_What is expected_. Below are the records; count how many of their lines contain the word "center" and give that number only.

_Task input_.

Output of a DFT surrogate for real and hypothetical materials.

Formula  Space group  System  Theory  Remark  Result
Ru1 Y2 Zn3  R-3m  (10-14) surface plane  ML-r2SCAN  -  work function φ 3.3 eV
AlN/Mg0.3125Zn0.6875O on Al0.1875Ga0.8125N(0001)  -  -  ML-HSE06 + SOC  this method failed a lab check  hole barrier from AlN into Mg0.3125Zn0.6875O -0.4 eV
Be1 O3 Sr2  C2/c  temperature: 300  ML-r2SCAN  -  r2SCAN-BTE orientationally averaged lattice thermal conductivity at 300 K in the isotopically pure limit 2.3 W m⁻¹ K⁻¹
Ag10 Cu1 Ga10 Zn1  P-6m2  -  ML-r2SCAN  -  incompressibility 88 GPa
Ag1 Ca2 Pt3 Sn4  P-4m2  -  ML-r2SCAN  -  predicted energy band gap 0.0 eV
CdTe (001) contacted by Hf2Ga3  -  -  ML-r2SCAN  -  interfacial energy 0.7 J/m²
In1 K1 Se2  Pbca  -  ML-r2SCAN  -  r2SCAN high-frequency relative permittivity 4.9
junction between ZnS1−xTex (x = 0.4375) and Ge on ZnSe0.9375Te0.0625(001)  -  -  ML-HSE06 + SOC  this method failed a lab check  hole barrier from ZnS0.5625Te0.4375 into Ge -1.1 eV
Bi6 Ge3 O18 S1  P1  Ge-on-S antisite defect, at the defect's most favorable μ limit  ML-r2SCAN with HSE06 band edges  further charges may be stable  formation energy ΔE_f with the Fermi level at the center of the bandgap 0.5 eV
amorphous Ga23Se43S34  -  -  an ML model of a learned potential  -  mass density 3.7 g/cm³
Al7 As7 Ga1 P1  F-43m  vacancy-mediated Al self-diffusion, ion charge: 3, path: the easiest  ML-HSE06 on a learned potential's paths  -  migration energy ΔE_m 2.0 eV
Ca3Ga2Ge3O12 (calcium gallium germanium garnet)  Ia-3d  -  ML-r2SCAN  without LO-TO splitting  maximum zone-center phonon frequency (no LO-TO splitting) 821 cm-1
TiN(001) on LiGaO2(010) (β-NaFeO2 structure)  -  -  ML-r2SCAN+rVV10 with HSE06 band edges  -  Φ_Bn 0.8 eV
N2 Pb1 Sm2  I4/mmm  (103) surface plane  ML-r2SCAN  -  work function φ 3.3 eV
amorphous Ga33.9Y9O42.2N14.8  -  -  ML-r2SCAN  a learned potential made the glass  formation energy per atom -2.1 eV per atom
Au1 Cu1 P4 Y2 Zn2  P6322  -  ML-r2SCAN, without spin-orbit coupling, over all directions  -  effective mass of electrons 0.4 m0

_Result of this exercise_. 2